* [YOUR OBJECTIVE] Please work out how many lines in the material below contain the string "plane", and answer with that number only.

* [MATERIAL FOR THIS EXERCISE]
------------------------------------------------
{"compound": "MoSeTe", "space_group": "R3m", "system": "shear strain of +6.75% between the [1-100] and [11-20] directions", "method": "PBE+D3(BJ)", "mean NN distance [Å]": 2.575, "min. Te–1NN distance [Å]": 2.687, "longest Te–neighbour distance in the first coordination sphere [Å]": 2.735}
{"compound": "BiIn2Al2As2Sb", "space_group": "Pmm2", "system": "uniaxially strained by -3% along [010]", "method": "DFT-LDA", "energy difference ΔE with respect to the unstrained lattice [meV/atom]": 5.796, "axial stress under uniaxial loading (tensile positive) [GPa]": -2.231}
{"compound": "GaCuAsBr", "space_group": "I2_12_12_1", "method": "HSE", "computed VBM–CBM gap [eV]": 1.0}
{"compound": "Zn4MgSSe4", "space_group": "Imm2", "method": "GGA-PBEsol", "density [g/cm^3]": 4.689, "mean NN distance [Å]": 2.425, "a-axis lattice constant [Å]": 3.981, "b [Å]": 3.995, "c lattice constant [Å]": 28.22, "mean Zn-site bond distance (CN = 4) [Å]": 2.431}
{"compound": "In2Li2SiGe3O12", "space_group": "P1", "method": "revTPSS", "harmonic average of the effective mass of holes over crystal directions [m0]": 2.721}
{"compound": "SnZrSe4", "space_group": "Cmmm", "method": "GGA-PBEsol", "DOS near E_F (about ±0.2 eV) [states/eV per atom]": 0.193}
{"compound": "Ni3Co3P2As4", "space_group": "Cm", "system": "(010)-plane biaxial strain: -0.8%", "method": "r²SCAN", "DOS near E_F (about ±0.4 eV) [states/eV per atom]": 0.416}
{"compound": "GeSi14C", "space_group": "P3m1", "method": "r²SCAN", "DOS near E_F (about ±0.4 eV) [states/eV per atom]": 0.056}
{"compound": "In2MgS2Se2", "space_group": "C2", "method": "GGA-PBEsol", "density [g/cm^3]": 4.291, "mean NN distance [Å]": 2.501, "a-axis lattice constant [Å]": 8.009, "b [Å]": 11.28, "c lattice constant [Å]": 5.663, "conventional-cell β [°]": 133.9}
{"compound": "Cd3BaTe4", "space_group": "Pm-3m", "method": "MACE-MPA-0 (machine-learned potential)", "bulk modulus [GPa]": 35}
{"compound": "Au3TlNI", "space_group": "P3m1", "method": "GGA-PBE", "computed minimum direct energy gap [eV]": 0.530}
{"compound": "CdMnTe2", "space_group": "Pmmm", "method": "GGA-PBEsol", "a-axis lattice constant [Å]": 4.109, "b [Å]": 4.134, "c lattice constant [Å]": 5.872, "density [g/cm^3]": 7.035, "mean NN distance [Å]": 2.914}
{"compound": "FeMoPBi", "space_group": "P3m1", "system": "shear strain of +1.12% between the [0001] and [1-100] directions", "method": "MACE-MPA-0 (machine-learned potential)", "energy difference ΔE with respect to the unstrained lattice [meV/atom]": 0.218, "shear stress [GPa]": 0.375}
{"compound": "rock-salt LiCl", "space_group": "Fm-3m", "system": "+2% biaxial strain in the (001) plane", "method": "r²SCAN", "energy difference ΔE with respect to the unstrained lattice [meV/atom]": 2.551, "average in-plane stress (σ_xx + σ_yy)/2 (tensile > 0) [GPa]": 1.164}
{"compound": "Zn4SnSiO8", "space_group": "I-4", "method": "r²SCAN", "electron effective mass [m0]": 0.29}
{"compound": "Ni3CoFe2Mn2", "space_group": "P4mm", "method": "GGA-PBEsol", "remark": "doubtful", "DOS near E_F (about ±0.2 eV) [states/eV per atom]": 1.200, "spin polarisation in the vicinity of the Fermi level [%]": 23.80, "maximum site-projected spin moment [μB]": 2.386}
{"formula": "melt-quenched amorphous InGaZnO4 (quench rate 3 K/ps)", "case": "O atom (bonded to 2 In and 1 Ga; 3.83 Å from the defect) at interstitial H (charge -1; as a hydroxyl; nearest metals Ga at 2.4 Å, In at 2.7 Å, Ga at 2.7 Å, In at 2.9 Å and Ga at 3.2 Å)", "xc": "HSE06 on r2SCAN geometries", "remark": "such values missed their lab check; a learned potential made the glass; it may ionize in a larger cell; metals trap two of the electrons, and in HSE06 such forms are almost never as stable as charge +1", "¹⁷O quadrupolar coupling constant C_Q [MHz]": 5.06}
------------------------------------------------
* [ANSWER BELOW] 2